The data below holds a line containing "[GGA-PBEsol] trigonal Y2CdSe4" and a line containing "[r²SCAN] rhombohedral PbZnTe2"; please quote exactly those two lines and every line between them, and nothing else.
*** Opening Supplied data ***
Simulation summary

formula & space group & system & method & remark & result \\
\hline
tetragonal Nb$_2$MnO$_6$ & P4$_2$/mnm & - & r2SCAN+rVV10 & - & net moment 0.56 μB/atom \\
MnNi2Li & Fm-3m & - & WC & doubtful & density of states within about 0.2 eV of the Fermi level 0.356 states/eV per atom \\
rhombohedral TiGaInScO$_6$ & R3 & on the lattice of ScInGaCrO6 & LDA & - & net moment 0.09 μB/atom \\
tetragonal Bi$_3$Ba$_7$S$_2$ & I4/mmm & - & r²SCAN & - & volume 43.7 Å³/atom \\
AuCuSb & P213 & - & HSE06 & - & density of states within about 0.4 eV of the Fermi level 0.295 states/eV per atom \\
trigonal Al$_4$In$_2$As$_3$P$_3$ & P3m1 & - & PET-OMAD-S+D3(BJ) (machine-learned potential) & - & volume 22.6 Å³/atom \\
Ru6Zn5Sn & Cmmm & - & r²SCAN & - & energy of formation 0.07 eV/atom \\
tetragonal Pt$_6$HfCr & P4/mmm & - & LDA & - & density of states within about 0.2 eV of the Fermi level 0.973 states/eV per atom; spin polarisation near the Fermi level 60.70 %; largest spin moment on one atom 2.712 μB \\
rhombohedral ZnSnEu$_3$Te$_5$ & R3m & at 1 GPa & r²SCAN & - & net moment 2.10 μB/atom \\
tetragonal In$_2$Pt & I4/mcm & on the lattice of RhIn2 & MACE-MPA-0 (machine-learned potential) & - & bulk modulus 95 GPa \\
orthorhombic SnNb$_2$Ca$_2$Ge & Cmcm & -1% uniaxial strain along [010] & r²SCAN & - & lattice constant a 5.845 Å; lattice constant b 16.44 Å; lattice constant c 5.841 Å; density 5.411 g/cm³; mean distance to the nearest neighbour 2.901 Å; shortest distance from Sn to its first shell of neighbours 2.925 Å \\
Ni3Si & Pm-3m & -2% biaxial strain in the (110) plane & HSE06 & - & density of states within about 0.2 eV of the Fermi level 0.309 states/eV per atom; mean Fermi velocity 2.039 10⁵ m/s; energy relative to the unstrained cell 11.60 meV/atom; mean in-plane stress, positive in tension -9.122 GPa \\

Computed values

[GGA-PBE] Co2GaSn [P4/mmm], at 3 GPa: volumetric strain = -1.998 %
[GGA-PBE] tetragonal LaInSb [I41md, tetragonal], at 1 GPa: volumetric strain = -2.118 %
[GGA-PBEsol] trigonal Ti2TaCu3 [P3m1, trigonal], at 15 GPa: volumetric strain = -8.677 %
[GGA-PBE] hexagonal close-packed yttrium, at 8 GPa: volumetric strain = -14.71 %
[GGA-PBEsol] CaCu5-type LaCo5 [P6/mmm, hexagonal], at 3 GPa: volumetric strain = -1.929 %
[GGA-PBEsol] trigonal Y2CdSe4 [P3m1, trigonal], at 0.5 GPa: volumetric strain = -1.117 %
[rev-vdW-DF2] trigonal TiPtSe2Te2 [P-3m1, trigonal], at 3 GPa: volumetric strain = -5.412 %
[r²SCAN+D3(BJ)] In2GaSe2S2 [P3m1], at 2 GPa: volumetric strain = -4.505 %
[GGA-PBE] Na4PNF2 [P3m1], at 6 GPa: volumetric strain = -14.91 %
[rev-vdW-DF2] trigonal GST-225, at 4.5 GPa: volumetric strain = -8.460 %
[r²SCAN] rhombohedral PbZnTe2 [R-3m, rhombohedral], at 4 GPa: volumetric strain = -6.642 %
[r²SCAN] tetragonal Pb2ZnTe3 [I4/mmm, tetragonal], at 1 GPa: volumetric strain = -2.487 %
[GGA-PBEsol] tetragonal niobium phosphide (NbP) [I41md, tetragonal], at 7.5 GPa: volumetric strain = -3.434 %
[GGA-PBEsol] tetragonal BaPbSn2O6 [P4/mmm, tetragonal], at 10 GPa: volumetric strain = -5.439 %
[GGA-PBE] rhombohedral Ru2IrNiSi8 [R3m, rhombohedral], at 5 GPa: volumetric strain = -2.983 %
[r²SCAN] tetragonal KInHf2O6 [P4/mmm, tetragonal], at 5 GPa: volumetric strain = -2.730 %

Calculated properties

## α-cristobalite SiO2(101) with 2.4 OSiMe3 and 2.4 OH per nm², O atom (in C5H2F6O2; bonded to C, and to Si of the surface; accepting an H bond from O) of reacted hexafluoroacetylacetone (enol) (turned into C6H5F6O2 (with CH3 from the slab, on Si)), coverage 0.61 per nm²
r2SCAN+rVV10 results
remark: one of several forms of this termination; other products may be lower
d_O-C: 1.43 angstrom
bond length between adsorbate O and surface Si: 1.66 angstrom
accepted H-bond length (H···acceptor, O donor): 1.79 angstrom
Δz above the uppermost heavy atom of the adsorbate-free surface: -0.6 angstrom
*** Closing Supplied data ***
#### [Exercise output]
[GGA-PBEsol] trigonal Y2CdSe4 [P3m1, trigonal], at 0.5 GPa: volumetric strain = -1.117 %
[rev-vdW-DF2] trigonal TiPtSe2Te2 [P-3m1, trigonal], at 3 GPa: volumetric strain = -5.412 %
[r²SCAN+D3(BJ)] In2GaSe2S2 [P3m1], at 2 GPa: volumetric strain = -4.505 %
[GGA-PBE] Na4PNF2 [P3m1], at 6 GPa: volumetric strain = -14.91 %
[rev-vdW-DF2] trigonal GST-225, at 4.5 GPa: volumetric strain = -8.460 %
[r²SCAN] rhombohedral PbZnTe2 [R-3m, rhombohedral], at 4 GPa: volumetric strain = -6.642 %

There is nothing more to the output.